▶ _Exercise instructions_:
Count how many lines in the data hold "vacancy". Only the number.

▼

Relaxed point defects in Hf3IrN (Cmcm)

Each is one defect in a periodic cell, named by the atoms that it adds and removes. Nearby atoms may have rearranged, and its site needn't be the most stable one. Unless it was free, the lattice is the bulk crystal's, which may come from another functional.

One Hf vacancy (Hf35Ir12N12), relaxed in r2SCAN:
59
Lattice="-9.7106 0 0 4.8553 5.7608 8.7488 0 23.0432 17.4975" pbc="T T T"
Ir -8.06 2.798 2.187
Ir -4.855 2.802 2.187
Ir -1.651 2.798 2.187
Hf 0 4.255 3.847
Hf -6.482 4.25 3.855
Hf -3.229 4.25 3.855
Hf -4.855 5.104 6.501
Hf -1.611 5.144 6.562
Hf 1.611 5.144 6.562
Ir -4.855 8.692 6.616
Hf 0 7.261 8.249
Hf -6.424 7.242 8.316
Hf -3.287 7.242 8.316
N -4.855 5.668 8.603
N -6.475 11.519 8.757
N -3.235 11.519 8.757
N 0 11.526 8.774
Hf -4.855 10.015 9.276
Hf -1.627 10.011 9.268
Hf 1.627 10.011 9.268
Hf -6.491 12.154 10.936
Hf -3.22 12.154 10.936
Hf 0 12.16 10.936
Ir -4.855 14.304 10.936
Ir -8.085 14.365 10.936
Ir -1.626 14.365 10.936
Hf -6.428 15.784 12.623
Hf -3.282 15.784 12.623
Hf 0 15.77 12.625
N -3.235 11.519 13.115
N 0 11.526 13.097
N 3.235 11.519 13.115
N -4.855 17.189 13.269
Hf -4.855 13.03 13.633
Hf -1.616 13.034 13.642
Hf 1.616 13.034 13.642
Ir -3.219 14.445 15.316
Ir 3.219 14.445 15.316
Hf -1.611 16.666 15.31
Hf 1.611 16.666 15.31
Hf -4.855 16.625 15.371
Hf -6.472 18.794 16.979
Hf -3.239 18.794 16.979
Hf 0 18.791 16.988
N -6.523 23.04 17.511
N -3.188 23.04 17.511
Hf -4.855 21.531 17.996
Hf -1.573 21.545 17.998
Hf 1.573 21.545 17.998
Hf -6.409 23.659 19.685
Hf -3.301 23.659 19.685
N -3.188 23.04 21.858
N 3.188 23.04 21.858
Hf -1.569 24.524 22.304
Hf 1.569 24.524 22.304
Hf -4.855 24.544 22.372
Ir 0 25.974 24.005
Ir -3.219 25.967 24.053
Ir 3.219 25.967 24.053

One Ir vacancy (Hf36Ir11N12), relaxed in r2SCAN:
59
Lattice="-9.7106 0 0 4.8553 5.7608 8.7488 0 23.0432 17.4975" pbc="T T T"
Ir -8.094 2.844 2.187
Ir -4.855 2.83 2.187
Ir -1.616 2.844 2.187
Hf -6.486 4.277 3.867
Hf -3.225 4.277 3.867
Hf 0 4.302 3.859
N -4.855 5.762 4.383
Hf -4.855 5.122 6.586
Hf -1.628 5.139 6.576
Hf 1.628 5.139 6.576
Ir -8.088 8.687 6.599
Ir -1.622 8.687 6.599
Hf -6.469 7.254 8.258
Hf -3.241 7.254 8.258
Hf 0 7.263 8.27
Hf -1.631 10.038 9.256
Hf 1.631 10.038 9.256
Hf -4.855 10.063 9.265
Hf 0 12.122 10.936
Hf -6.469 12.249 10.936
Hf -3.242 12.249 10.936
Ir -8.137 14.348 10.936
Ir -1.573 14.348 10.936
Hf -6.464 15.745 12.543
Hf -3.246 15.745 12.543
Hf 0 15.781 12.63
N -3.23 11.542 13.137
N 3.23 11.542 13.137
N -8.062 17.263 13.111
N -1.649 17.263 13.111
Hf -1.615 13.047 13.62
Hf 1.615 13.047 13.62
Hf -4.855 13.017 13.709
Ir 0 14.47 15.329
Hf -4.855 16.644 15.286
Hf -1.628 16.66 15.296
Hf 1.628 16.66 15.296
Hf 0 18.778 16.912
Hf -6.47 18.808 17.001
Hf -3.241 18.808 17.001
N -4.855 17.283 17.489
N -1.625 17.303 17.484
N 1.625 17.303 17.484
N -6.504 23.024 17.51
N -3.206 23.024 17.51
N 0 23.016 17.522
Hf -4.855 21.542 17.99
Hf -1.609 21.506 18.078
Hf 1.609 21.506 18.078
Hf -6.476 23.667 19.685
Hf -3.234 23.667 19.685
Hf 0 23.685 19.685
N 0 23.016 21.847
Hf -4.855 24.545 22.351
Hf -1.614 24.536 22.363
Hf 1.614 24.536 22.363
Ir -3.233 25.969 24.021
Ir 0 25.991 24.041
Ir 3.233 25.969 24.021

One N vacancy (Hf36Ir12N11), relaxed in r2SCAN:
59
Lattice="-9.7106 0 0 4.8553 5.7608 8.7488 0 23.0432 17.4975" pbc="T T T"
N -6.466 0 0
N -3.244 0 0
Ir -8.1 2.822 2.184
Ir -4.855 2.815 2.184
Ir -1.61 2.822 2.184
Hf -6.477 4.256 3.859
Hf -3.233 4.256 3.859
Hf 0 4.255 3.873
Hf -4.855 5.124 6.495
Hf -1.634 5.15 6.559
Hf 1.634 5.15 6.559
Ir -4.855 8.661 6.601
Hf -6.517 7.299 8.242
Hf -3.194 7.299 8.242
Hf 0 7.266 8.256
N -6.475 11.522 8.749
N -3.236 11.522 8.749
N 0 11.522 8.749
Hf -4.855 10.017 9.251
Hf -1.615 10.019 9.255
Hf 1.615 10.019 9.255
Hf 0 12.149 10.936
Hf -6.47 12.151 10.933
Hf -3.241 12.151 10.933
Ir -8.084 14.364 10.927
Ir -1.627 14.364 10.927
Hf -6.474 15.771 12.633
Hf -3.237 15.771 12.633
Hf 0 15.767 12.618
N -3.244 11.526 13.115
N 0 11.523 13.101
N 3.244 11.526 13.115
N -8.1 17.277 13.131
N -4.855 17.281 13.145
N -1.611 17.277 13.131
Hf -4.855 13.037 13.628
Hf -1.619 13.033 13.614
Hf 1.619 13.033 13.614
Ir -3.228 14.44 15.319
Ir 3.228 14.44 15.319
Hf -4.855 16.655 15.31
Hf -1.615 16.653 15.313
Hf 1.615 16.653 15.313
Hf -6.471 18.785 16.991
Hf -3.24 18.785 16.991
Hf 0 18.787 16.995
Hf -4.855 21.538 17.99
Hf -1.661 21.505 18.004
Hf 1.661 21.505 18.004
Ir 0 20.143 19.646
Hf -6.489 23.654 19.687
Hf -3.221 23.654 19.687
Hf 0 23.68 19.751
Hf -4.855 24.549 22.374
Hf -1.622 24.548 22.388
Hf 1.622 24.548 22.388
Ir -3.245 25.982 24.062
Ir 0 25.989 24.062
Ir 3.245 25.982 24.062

▲

▶ _Result of this task_:
3